(Task item)
Among the entries that follow, find every line with the word "cubic" and copy it.

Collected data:
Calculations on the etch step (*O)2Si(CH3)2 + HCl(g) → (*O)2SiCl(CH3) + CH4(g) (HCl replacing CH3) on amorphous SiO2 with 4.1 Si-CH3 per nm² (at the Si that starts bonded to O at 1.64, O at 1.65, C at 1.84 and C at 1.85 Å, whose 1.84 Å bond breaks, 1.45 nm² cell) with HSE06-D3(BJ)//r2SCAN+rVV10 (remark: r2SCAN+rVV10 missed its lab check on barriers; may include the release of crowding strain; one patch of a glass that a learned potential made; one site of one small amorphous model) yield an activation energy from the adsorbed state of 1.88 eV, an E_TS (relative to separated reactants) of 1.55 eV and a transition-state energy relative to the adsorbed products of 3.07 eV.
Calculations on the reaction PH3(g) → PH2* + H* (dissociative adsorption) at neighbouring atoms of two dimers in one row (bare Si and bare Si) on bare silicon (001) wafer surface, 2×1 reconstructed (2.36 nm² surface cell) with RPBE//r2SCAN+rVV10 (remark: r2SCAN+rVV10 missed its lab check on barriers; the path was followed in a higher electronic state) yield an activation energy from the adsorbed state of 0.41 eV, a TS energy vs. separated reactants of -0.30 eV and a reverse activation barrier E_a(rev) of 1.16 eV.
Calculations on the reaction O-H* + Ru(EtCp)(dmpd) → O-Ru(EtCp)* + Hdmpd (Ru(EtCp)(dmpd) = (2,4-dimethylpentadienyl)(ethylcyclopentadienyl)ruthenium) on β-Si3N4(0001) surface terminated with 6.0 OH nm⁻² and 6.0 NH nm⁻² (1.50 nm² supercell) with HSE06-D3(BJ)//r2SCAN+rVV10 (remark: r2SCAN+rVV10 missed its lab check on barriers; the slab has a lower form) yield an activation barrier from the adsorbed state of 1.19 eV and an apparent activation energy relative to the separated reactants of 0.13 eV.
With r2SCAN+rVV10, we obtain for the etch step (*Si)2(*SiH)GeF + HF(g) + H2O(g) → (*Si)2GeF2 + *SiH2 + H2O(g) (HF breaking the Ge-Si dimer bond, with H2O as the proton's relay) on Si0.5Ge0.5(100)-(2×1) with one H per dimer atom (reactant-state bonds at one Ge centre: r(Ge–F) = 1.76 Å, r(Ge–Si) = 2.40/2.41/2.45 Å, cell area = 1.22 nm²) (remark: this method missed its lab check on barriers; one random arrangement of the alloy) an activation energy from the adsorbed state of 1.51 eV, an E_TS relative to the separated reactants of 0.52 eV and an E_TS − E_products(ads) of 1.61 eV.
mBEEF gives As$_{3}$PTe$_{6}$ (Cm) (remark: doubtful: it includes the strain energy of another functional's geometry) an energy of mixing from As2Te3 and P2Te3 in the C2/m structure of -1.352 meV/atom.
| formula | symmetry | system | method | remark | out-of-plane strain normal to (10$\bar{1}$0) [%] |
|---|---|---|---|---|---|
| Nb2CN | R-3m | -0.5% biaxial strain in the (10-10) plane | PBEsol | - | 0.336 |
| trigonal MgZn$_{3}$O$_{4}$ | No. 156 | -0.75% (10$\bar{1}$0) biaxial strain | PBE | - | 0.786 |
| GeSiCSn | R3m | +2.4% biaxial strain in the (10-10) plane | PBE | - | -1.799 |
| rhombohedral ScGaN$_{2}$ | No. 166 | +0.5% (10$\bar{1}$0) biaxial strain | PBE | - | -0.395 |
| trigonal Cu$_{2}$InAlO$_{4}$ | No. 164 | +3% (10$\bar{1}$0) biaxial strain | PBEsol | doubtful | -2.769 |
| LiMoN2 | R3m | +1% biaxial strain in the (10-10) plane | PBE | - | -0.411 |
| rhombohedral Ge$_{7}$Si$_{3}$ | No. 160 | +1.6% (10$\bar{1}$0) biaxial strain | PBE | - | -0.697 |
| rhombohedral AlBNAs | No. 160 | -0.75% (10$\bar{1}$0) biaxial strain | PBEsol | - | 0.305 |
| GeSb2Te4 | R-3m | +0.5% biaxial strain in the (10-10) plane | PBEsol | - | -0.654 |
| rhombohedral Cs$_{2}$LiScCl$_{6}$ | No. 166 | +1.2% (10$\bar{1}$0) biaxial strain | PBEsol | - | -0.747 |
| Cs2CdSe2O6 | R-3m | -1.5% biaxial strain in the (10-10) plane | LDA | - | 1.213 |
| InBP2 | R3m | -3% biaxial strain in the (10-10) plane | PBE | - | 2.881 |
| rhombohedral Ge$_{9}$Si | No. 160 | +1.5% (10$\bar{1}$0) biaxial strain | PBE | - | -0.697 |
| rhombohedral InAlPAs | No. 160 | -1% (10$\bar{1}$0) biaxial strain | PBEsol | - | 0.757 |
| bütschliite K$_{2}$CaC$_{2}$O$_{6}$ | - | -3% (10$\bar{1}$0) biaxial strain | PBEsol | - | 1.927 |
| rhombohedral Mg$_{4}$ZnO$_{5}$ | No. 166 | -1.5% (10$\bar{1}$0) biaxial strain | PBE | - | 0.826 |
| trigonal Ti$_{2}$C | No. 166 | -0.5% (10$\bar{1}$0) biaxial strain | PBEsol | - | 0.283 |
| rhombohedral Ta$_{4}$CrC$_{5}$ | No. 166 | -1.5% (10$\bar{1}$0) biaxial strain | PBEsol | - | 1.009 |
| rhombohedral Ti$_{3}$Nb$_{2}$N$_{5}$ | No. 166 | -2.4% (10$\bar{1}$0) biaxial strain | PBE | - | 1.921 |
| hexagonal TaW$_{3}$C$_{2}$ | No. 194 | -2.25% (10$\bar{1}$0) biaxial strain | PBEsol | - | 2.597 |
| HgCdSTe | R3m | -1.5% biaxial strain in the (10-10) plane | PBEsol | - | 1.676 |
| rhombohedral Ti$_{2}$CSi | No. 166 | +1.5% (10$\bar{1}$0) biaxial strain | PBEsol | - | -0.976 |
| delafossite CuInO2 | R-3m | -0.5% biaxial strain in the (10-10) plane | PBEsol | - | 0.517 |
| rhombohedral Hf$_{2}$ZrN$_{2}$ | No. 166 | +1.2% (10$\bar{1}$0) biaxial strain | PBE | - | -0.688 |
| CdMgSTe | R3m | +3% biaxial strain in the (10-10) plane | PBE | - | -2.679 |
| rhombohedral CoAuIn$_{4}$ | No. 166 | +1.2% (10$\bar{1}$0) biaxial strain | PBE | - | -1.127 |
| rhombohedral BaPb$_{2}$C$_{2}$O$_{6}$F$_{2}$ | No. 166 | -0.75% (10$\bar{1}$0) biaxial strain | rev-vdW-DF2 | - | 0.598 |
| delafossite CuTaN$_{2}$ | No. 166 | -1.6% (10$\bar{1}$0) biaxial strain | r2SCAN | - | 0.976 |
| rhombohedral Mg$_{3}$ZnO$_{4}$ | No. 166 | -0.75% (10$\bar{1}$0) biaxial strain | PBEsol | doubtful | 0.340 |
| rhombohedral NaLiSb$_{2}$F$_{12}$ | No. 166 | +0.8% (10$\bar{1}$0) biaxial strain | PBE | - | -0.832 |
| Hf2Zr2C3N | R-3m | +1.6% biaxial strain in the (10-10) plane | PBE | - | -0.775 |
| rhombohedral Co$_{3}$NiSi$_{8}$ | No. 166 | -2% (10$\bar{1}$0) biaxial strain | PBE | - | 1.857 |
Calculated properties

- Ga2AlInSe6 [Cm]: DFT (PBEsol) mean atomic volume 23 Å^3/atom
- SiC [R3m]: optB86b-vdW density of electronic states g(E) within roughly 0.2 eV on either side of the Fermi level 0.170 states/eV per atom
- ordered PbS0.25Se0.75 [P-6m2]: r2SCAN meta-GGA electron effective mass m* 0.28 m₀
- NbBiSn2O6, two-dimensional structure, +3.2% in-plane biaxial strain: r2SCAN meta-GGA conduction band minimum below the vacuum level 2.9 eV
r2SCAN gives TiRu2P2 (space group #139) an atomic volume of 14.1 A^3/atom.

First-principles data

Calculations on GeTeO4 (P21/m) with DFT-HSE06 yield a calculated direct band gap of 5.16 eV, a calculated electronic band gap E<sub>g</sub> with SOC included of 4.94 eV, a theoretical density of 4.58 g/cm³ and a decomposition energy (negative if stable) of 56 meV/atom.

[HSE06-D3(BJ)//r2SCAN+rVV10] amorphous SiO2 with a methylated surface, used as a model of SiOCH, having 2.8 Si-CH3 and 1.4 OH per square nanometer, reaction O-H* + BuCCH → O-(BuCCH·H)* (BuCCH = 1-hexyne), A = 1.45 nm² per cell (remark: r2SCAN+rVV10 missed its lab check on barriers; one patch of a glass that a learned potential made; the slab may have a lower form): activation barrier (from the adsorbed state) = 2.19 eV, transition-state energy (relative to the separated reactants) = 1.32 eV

==

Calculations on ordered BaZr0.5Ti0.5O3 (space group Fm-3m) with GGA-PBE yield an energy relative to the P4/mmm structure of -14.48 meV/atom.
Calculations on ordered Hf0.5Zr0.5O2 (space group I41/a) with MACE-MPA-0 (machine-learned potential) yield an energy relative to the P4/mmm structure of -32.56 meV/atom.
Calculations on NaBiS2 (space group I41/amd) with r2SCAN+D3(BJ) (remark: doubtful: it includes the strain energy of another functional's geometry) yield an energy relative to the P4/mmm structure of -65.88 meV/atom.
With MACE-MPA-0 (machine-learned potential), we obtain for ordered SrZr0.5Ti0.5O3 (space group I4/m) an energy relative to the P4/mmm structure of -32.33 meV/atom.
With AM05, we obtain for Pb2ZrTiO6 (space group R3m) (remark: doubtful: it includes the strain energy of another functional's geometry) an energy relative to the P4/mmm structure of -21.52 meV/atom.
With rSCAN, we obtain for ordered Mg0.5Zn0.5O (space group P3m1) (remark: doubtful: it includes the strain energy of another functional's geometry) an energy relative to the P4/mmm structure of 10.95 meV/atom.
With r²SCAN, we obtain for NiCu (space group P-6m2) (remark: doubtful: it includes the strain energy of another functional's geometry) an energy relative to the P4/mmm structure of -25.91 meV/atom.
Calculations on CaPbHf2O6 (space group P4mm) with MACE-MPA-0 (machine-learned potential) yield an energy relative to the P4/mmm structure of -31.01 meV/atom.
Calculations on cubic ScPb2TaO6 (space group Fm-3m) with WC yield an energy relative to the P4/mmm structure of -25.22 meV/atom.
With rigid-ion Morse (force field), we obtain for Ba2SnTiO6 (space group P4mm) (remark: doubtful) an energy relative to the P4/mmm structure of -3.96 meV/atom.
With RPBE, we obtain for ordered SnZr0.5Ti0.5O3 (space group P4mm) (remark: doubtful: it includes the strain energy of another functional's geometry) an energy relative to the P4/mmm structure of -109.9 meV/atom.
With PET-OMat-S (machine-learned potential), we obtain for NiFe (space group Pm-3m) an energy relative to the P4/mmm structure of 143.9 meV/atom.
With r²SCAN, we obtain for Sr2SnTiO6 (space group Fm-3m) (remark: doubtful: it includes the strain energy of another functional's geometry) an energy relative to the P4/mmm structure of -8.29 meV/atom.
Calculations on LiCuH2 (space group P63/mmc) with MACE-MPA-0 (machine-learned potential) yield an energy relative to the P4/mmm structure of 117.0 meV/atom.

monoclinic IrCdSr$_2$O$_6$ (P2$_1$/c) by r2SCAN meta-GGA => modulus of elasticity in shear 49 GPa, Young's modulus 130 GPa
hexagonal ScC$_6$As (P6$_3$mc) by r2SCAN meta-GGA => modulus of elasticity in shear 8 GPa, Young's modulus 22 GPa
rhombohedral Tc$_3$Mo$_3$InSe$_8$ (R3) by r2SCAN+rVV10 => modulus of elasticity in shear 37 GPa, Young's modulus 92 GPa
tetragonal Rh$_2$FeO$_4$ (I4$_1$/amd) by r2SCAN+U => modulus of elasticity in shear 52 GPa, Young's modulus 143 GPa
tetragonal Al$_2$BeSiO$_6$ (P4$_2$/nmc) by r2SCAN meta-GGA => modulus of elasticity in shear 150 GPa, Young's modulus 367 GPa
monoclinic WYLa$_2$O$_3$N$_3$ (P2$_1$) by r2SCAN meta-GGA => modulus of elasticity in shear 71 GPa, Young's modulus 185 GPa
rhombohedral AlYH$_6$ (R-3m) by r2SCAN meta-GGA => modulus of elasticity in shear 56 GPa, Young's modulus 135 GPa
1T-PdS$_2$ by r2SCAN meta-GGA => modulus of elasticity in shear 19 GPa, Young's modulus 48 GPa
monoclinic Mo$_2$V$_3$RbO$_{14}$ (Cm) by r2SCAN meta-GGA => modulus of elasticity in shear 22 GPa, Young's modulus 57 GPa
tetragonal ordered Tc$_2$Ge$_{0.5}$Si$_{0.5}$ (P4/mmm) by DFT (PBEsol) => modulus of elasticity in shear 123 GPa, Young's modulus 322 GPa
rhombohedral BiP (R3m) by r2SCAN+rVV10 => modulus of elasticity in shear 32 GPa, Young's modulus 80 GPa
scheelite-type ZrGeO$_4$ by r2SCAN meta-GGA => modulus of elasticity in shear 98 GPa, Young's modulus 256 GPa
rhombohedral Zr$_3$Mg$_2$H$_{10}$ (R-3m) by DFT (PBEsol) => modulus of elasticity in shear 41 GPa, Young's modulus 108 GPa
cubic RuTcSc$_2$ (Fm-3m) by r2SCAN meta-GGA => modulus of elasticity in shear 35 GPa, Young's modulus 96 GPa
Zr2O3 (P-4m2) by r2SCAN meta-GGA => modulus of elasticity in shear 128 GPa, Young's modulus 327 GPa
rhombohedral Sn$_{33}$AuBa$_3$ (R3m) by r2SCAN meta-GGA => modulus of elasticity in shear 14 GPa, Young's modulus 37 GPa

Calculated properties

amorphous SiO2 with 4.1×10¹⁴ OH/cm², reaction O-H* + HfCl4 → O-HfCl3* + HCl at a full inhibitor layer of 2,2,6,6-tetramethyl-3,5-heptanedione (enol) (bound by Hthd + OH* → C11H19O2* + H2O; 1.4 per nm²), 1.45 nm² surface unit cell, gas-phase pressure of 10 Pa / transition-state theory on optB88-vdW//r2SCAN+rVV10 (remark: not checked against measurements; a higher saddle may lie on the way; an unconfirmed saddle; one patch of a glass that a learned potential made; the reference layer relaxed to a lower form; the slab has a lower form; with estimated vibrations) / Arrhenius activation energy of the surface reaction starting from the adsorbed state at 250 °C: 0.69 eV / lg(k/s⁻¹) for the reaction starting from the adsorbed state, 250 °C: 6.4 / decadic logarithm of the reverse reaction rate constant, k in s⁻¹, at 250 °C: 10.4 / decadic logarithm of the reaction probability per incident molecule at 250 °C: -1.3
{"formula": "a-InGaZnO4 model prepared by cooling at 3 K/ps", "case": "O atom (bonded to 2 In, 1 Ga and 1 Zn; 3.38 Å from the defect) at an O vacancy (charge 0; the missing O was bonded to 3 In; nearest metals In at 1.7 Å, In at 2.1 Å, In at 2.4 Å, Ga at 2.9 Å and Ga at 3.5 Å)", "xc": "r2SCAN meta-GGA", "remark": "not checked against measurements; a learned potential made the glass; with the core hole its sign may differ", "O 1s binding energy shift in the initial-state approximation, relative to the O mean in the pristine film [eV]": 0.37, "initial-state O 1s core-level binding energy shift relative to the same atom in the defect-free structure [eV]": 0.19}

(Final answer)
Calculations on cubic ScPb2TaO6 (space group Fm-3m) with WC yield an energy relative to the P4/mmm structure of -25.22 meV/atom.
cubic RuTcSc$_2$ (Fm-3m) by r2SCAN meta-GGA => modulus of elasticity in shear 35 GPa, Young's modulus 96 GPa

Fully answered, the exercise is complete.